Take the data from its first line. Print each line exactly until the line containing "At the transition-state theory on RPBE//r2SCAN+rVV10" has been printed too.

▶ _Data to use_
══════
According to RPBE//rev-vdW-DF2, adsorbed CH₃C(C)O on Ru(0001) (remark: the same calculation in rev-vdW-DF2 missed its lab check) has a formation energy w.r.t. CH₄(g) + H₂O(g) + H₂(g) of 3.88 eV.
At the r2SCAN level, the Cu-Cu contact between fcc (111) faces with interfacial F at 7.5 at/nm² (from the lower lead upward, close-packed rows aligned, the leads mutually twinned) (remark: this method missed its lab check; an idealized interface; the parted faces rebuild) shows a work of separation at the weakest cut of 1.47 J/m².
At the transition-state theory on RPBE//r2SCAN+rVV10 level, the etch step *Hf + *OH + HF(g) → *Hf-F + H2O(g) (HF turning OH into H2O; once the site has reacted with 1 HF) on uncovered monoclinic HfO₂ (001) (surface unit cell of 1.06 nm²) (remark: not checked against measurements; a lower path may exist; the products lie above the transition state; the surface is metastable, as it has a lower form) shows a log10 r (r in s⁻¹ per free site) from the gas phase at 1 Torr, 250 °C of -0.8, a log10 r (r in s⁻¹ per free site) from the gas phase at 1 Torr, 600 °C of 0.6 and a log10 of the kinetic constant in s⁻¹ for the adsorbed molecule passing over the barrier at 25 °C of 4.3.
At the transition-state theory on rev-vdW-DF2//r2SCAN+rVV10 level, MoOCl4 adsorbed on a full inhibitor layer of butylphosphonic acid (bound by BuPO3H2 → PC4H10O3* + ½ H2; 5.9 per nm²), less one molecule per cell, on bare Mo(110) (1.54 nm² cell) (remark: not checked against measurements; each molecule is taken to wait as the bound ion; the adsorbed precursor is ionized, so this holds only at about one per cell; the reference layer relaxed to a lower form; with estimated vibrations) shows an Arrhenius E_des for intact molecular desorption at 400 °C of 2.04 eV, a log10 of the first-order rate constant for molecular desorption in s⁻¹ at 250 °C of -3.1, a log10 of the first-order rate constant for molecular desorption in s⁻¹ at 400 °C of 1.3 and a log10 of the first-order rate constant for molecular desorption in s⁻¹ at 550 °C of 4.1.
According to LAK on r2SCAN geometries, an O atom (bonded to 1 In, 1 Ga and 1 Zn; 2.76 Å from the defect) at an O vacancy holding one H (charge +1; as H on metal; the missing O was bonded to 1 In, 2 Ga and 1 Zn; nearest metals Ga at 2.0 Å, Ga at 2.0 Å, Zn at 2.1 Å, In at 2.4 Å and Zn at 3.7 Å) in low-density amorphous InGaZnO₄ (5.24 g/cm³) (remark: such values missed their lab check; a learned potential made the glass; the structure isn't a minimum in HSE06) has a ¹⁷O QCC (C_Q) of -2.41 MHz.
According to PBEsol on HSE06 geometries, a H–vacancy defect pair (Hᵢ–Vac_{Si}) in alpha-quartz SiO₂ [P3₂21, No. 154] (charge +1, spin 1, about C1 symmetry, nucleus: Si with 4 O at 1.61 to 1.62 Å, 3.29 Å from the atom with the most spin) (remark: the isotropic part lacks core polarization) has a ²⁹Si isotropic hyperfine coupling constant of 0.08 MHz and a ²⁹Si anisotropic hyperfine parameter b (with A∥ = a + 2b) of -0.31 MHz.
According to r2SCAN, antisite N on the Si sublattice (N_{Si}) in β-Si₃N₄ (charge -1, C1 symmetry, local vibrational mode: the highest of 2 found about its light atoms, mainly a stretch of N-N) (remark: the defect has a further local mode, which wasn't calculated; may lie within the host's longitudinal optical band) has a harmonic wavenumber ν̃ of 1133 cm^-1.
At the one-shot HSE06 on r2SCAN+rVV10 orbitals and geometries level, a substrate-free TiO₂ film (tetragonal rutile, P42/mnm) with (100) orientation and 6 layers of cations (2 by 2 cell, each surface having taken up 1 NH₃ for every 54 Å²) (remark: not checked against measurements; these methods wrongly put other TiO2 phases below rutile) shows an E_rel (refs. bulk P42/mnm rutile and free NH₃, 0 K) of 120.2 meV per cation.
According to LAK ΔSCF on r2SCAN geometries, a hydroxyl's O at interstitial H (charge +1) in amorphous indium zinc oxide with an atomic In:Zn ratio of 1:2 (remark: a learned potential made the glass; without the cell's charged background, about 0.2 eV higher per unit of positive charge; some sites aren't minima in HSE06; some sites include a lasting rearrangement of the glass) has a mean O 1s core-level binding-energy shift over 8 sites (relative to the O mean in the defect-free film) of 1.84 eV, a ΔBE(O 1s) relative to the O mean in the defect-free film (min of 8 sites) of 1.35 eV and a XPS binding-energy shift of O 1s from the oxygen average in the defect-free film (highest value among 8 sites) of 2.52 eV.
According to ωB97M-V without VV10//ωB97X-D3(BJ), gaseous SbH2(SiMe3) (name: dihydrido(trimethylsilyl)antimony) (remark: not checked against measurements) has a mean static electronic polarizability ⟨α⟩ of 16.9 Å^3.
According to r2SCAN ΔSCF on r2SCAN+rVV10 geometries, a C atom (bonded to 3 H and C; C-C 1.51 Å) of intact adsorbed acetone on bare W(110) (coverage 0.88 per nm²) (remark: its lab check passed, but had no case like this) has a C 1s binding energy (referenced to the Fermi level, calibrated to one measured line) of 284.47 eV.
At the binary-encounter-Bethe (BEB) theory on Hartree-Fock orbitals with an ωB97M-V threshold level, gaseous Si(iBu)F3 (name: trifluoro(isobutyl)silane) (remark: not checked against measurements) shows an electron collisional ionisation rate coefficient in a Maxwellian plasma with kT_e = 2 eV of 9.9e-17 m³/s, an electron collisional ionisation rate coefficient in a Maxwellian plasma with kT_e = 3 eV of 1.2e-15 m³/s, an electron collisional ionisation rate coefficient in a Maxwellian plasma with kT_e = 5 eV of 1.1e-14 m³/s and an electron collisional ionisation rate coefficient in a Maxwellian plasma with kT_e = 10 eV of 7.5e-14 m³/s.
According to r2SCAN on HSE06 geometries, W on a lattice site (W_{Si}) in diamond cubic Si [Fd3̄m, No. 227] (charge 0, spin 1, about Td symmetry, nucleus: Si with 3 Si at 2.36 Å and 1 W at 2.45 Å, 2.45 Å from the atom with the most spin, mean of 4 alike) has an integrated spin magnetization in the atom's Voronoi volume of 0.028 electrons.
At the HISS level, V_O in a-In-Ga-O (In:Ga = 1:1) (site-averaged) (remark: a learned potential made the glass; leaves out levels buried in the valence band, so may be too shallow; some of its traps are shallow in r2SCAN, and may ionise in a larger cell) shows an EKS − E_CBM for the filled defect level, q = 0 of -1.97 eV.
At the optB88-vdW//rev-vdW-DF2 level, the reaction TiCpCl3* → TiCpCl2* + Cl* on Si-terminated TiSi(210) (axes b < c < a) (remark: this method puts whole depositions too far uphill) shows a reaction energy E_rxn, non-interacting separate adsorbates of -0.45 eV.
At the r2SCAN-D4//ωB97X-D3(BJ) level, the gas-phase ion-pair formation e⁻ + ReO2(OMe) → ReO(OMe)⁺ + O⁻ + e⁻ (remark: not checked against measurements) shows a 0 K thermochemical threshold energy of 13.57 eV.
══════
▶ _Response to this exercise_
According to RPBE//rev-vdW-DF2, adsorbed CH₃C(C)O on Ru(0001) (remark: the same calculation in rev-vdW-DF2 missed its lab check) has a formation energy w.r.t. CH₄(g) + H₂O(g) + H₂(g) of 3.88 eV.
At the r2SCAN level, the Cu-Cu contact between fcc (111) faces with interfacial F at 7.5 at/nm² (from the lower lead upward, close-packed rows aligned, the leads mutually twinned) (remark: this method missed its lab check; an idealized interface; the parted faces rebuild) shows a work of separation at the weakest cut of 1.47 J/m².
At the transition-state theory on RPBE//r2SCAN+rVV10 level, the etch step *Hf + *OH + HF(g) → *Hf-F + H2O(g) (HF turning OH into H2O; once the site has reacted with 1 HF) on uncovered monoclinic HfO₂ (001) (surface unit cell of 1.06 nm²) (remark: not checked against measurements; a lower path may exist; the products lie above the transition state; the surface is metastable, as it has a lower form) shows a log10 r (r in s⁻¹ per free site) from the gas phase at 1 Torr, 250 °C of -0.8, a log10 r (r in s⁻¹ per free site) from the gas phase at 1 Torr, 600 °C of 0.6 and a log10 of the kinetic constant in s⁻¹ for the adsorbed molecule passing over the barrier at 25 °C of 4.3.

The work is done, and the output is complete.